Read through the records. Copy each line that has the word "model".

[Saved data entries]
+++
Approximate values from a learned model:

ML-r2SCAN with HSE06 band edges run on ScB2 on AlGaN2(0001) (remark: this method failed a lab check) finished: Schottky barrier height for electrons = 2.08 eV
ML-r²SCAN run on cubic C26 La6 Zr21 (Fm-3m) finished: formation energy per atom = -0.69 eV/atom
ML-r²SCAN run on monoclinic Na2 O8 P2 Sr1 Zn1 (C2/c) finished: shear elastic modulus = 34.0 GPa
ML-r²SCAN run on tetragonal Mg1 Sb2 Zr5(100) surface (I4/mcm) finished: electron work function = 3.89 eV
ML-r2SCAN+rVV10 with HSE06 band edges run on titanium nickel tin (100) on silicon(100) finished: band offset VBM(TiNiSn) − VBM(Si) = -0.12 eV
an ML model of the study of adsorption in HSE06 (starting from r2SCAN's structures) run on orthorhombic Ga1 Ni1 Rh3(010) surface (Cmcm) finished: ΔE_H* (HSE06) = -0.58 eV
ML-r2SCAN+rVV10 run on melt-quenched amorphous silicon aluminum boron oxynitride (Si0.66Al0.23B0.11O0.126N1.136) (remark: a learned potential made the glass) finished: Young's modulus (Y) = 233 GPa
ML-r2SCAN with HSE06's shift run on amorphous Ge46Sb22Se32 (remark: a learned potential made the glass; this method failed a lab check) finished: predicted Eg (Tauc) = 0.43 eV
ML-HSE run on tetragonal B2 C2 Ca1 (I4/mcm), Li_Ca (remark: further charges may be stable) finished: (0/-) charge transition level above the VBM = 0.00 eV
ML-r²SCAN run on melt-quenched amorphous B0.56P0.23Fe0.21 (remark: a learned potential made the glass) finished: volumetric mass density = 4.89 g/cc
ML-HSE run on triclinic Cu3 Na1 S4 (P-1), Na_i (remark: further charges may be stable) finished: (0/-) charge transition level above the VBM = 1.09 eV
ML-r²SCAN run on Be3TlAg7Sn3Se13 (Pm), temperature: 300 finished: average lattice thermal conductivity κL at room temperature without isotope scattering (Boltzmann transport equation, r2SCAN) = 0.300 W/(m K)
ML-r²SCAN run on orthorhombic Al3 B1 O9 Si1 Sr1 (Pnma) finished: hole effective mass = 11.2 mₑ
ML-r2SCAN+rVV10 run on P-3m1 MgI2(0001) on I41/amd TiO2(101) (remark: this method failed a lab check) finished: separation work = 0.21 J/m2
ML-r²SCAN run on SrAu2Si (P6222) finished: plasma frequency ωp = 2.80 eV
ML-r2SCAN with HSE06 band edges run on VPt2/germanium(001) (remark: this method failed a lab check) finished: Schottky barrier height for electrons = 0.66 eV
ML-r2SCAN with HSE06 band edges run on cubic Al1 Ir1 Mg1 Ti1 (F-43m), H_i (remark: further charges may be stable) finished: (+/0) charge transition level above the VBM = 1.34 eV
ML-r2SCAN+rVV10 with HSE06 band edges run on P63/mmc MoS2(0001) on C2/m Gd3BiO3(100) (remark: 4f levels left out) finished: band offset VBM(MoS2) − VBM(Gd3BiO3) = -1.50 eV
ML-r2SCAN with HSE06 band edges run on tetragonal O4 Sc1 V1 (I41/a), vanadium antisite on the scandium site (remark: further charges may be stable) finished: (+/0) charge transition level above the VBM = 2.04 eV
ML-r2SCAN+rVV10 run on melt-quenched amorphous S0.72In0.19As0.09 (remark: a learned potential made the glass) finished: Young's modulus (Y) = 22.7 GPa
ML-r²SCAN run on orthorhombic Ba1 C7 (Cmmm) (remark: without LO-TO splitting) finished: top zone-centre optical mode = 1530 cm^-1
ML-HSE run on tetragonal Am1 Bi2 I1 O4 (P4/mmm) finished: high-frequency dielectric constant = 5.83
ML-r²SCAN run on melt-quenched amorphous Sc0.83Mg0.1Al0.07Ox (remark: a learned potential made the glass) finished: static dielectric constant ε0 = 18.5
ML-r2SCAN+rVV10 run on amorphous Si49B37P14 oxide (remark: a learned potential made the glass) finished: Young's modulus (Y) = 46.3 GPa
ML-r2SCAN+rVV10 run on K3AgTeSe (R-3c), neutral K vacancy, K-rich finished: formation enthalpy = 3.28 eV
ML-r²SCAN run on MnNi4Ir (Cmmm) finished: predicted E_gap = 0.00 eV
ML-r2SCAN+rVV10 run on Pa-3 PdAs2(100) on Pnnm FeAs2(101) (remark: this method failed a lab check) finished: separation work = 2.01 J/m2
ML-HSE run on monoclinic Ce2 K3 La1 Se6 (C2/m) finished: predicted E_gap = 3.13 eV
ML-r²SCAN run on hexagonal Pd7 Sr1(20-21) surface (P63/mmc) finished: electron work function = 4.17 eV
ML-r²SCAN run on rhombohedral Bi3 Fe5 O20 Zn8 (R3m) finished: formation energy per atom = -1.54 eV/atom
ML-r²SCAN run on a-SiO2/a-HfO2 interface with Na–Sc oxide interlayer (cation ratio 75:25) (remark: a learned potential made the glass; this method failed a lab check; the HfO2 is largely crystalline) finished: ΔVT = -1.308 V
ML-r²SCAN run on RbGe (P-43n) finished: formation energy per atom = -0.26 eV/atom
+++
● **Result of this task**:
Approximate values from a learned model:
an ML model of the study of adsorption in HSE06 (starting from r2SCAN's structures) run on orthorhombic Ga1 Ni1 Rh3(010) surface (Cmcm) finished: ΔE_H* (HSE06) = -0.58 eV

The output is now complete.